* **AIM OF THE TASK**
The listing below holds a line with "With r2SCAN+rVV10, we obtain for cryolite-type" and a line with "With DFT (r2SCAN), we obtain for AlWO4". Reproduce those two lines exactly, plus everything between them.

* **EXTRACTED DATA**
With DFT (r2SCAN), we obtain for the (103) surface of Ti2NiAl3 (P4/mmm) (no spin) an E_surf of 1.9 J/m^2.
Calculations on ordered In0.125Ga0.875N (Cm) with r2SCAN+rVV10 yield a formation energy of -0.6 eV per atom.
Calculations on BiSc6Se3 (P2_1/m) with DFT (r2SCAN) yield a net magnetic moment μ of 0.0 μB/atom.
With r2SCAN+rVV10, we obtain for cryolite-type Na3CuF6 (P2_1/c) a D_calc of 3.49 g/cc, an E_compound − E_competing phases of -58 meV per atom and an E_coh of 3.85 eV per atom.
With DD-r2SCANH with spin-orbit coupling, we obtain for AlGeSe (R-3m) a computed energy gap of 1.6 eV.
With DFT (r2SCAN), we obtain for AlWO4 (C2/m) a D_calc of 7.69 g/cc, an E_compound − E_competing phases of -16 meV per atom and an E_coh of 6.53 eV per atom. In experiments on it, the density is 7.69 g/cm³ (single crystal).
Calculations on B1 LuN with DFT (r2SCAN) yield a D_calc of 11.69 g/cc, an E_compound − E_competing phases of -723 meV per atom and an E_coh of 6.58 eV per atom. When LuN (Fm-3m) is measured, the density is 11.6 g/cm³ (cubic, 298 K).
Calculations on Mn2Ru7 (P-3m1) with DFT (r2SCAN) yield a net magnetic moment μ of 0.4 μB/atom.
With DFT (PBEsol), we obtain for ordered In0.5Al0.5O (R-3m) a B0 of 159 GPa.
With optB86b-vdW, we obtain for BiInSe3 (R-3m) a volume of 27 Å3/atom.
With DFT (r2SCAN), we obtain for DyBeGe (P-6m2) a volume of 18 Å3/atom.
With r2SCAN+rVV10, we obtain for a (1 1 0)-oriented surface of FeCrTeO6 (P4_2nm) a CBM depth below vacuum (semi-local functional) of 5.88 eV and a semilocal ionization energy of 6.82 eV.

* **EXERCISE ANSWER**
With r2SCAN+rVV10, we obtain for cryolite-type Na3CuF6 (P2_1/c) a D_calc of 3.49 g/cc, an E_compound − E_competing phases of -58 meV per atom and an E_coh of 3.85 eV per atom.
With DD-r2SCANH with spin-orbit coupling, we obtain for AlGeSe (R-3m) a computed energy gap of 1.6 eV.
With DFT (r2SCAN), we obtain for AlWO4 (C2/m) a D_calc of 7.69 g/cc, an E_compound − E_competing phases of -16 meV per atom and an E_coh of 6.53 eV per atom. In experiments on it, the density is 7.69 g/cm³ (single crystal).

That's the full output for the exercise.